Problem: Exact repetition, please: start with the line where "O 1.71 6.586 19.214" appears and stop after the final line of the records.

===== Exercise data

Si 0.385 1.36 19.081
O 3.086 4.257 19.236
O 1.71 6.586 19.214
O 0.409 10.97 19.346
O 6.119 11.544 19.256
Si 0.284 7.27 19.526
Si 7.055 1.643 19.569
Si 2.692 2.885 19.996
O 8.452 1.123 20.206
O 3.91 1.933 20.442
O 10.658 6.226 20.393
O 0.469 8.606 20.37
O 10.944 1.895 20.456
Si 9.774 4.897 20.482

==========

Completed exercise:
O 1.71 6.586 19.214
O 0.409 10.97 19.346
O 6.119 11.544 19.256
Si 0.284 7.27 19.526
Si 7.055 1.643 19.569
Si 2.692 2.885 19.996
O 8.452 1.123 20.206
O 3.91 1.933 20.442
O 10.658 6.226 20.393
O 0.469 8.606 20.37
O 10.944 1.895 20.456
Si 9.774 4.897 20.482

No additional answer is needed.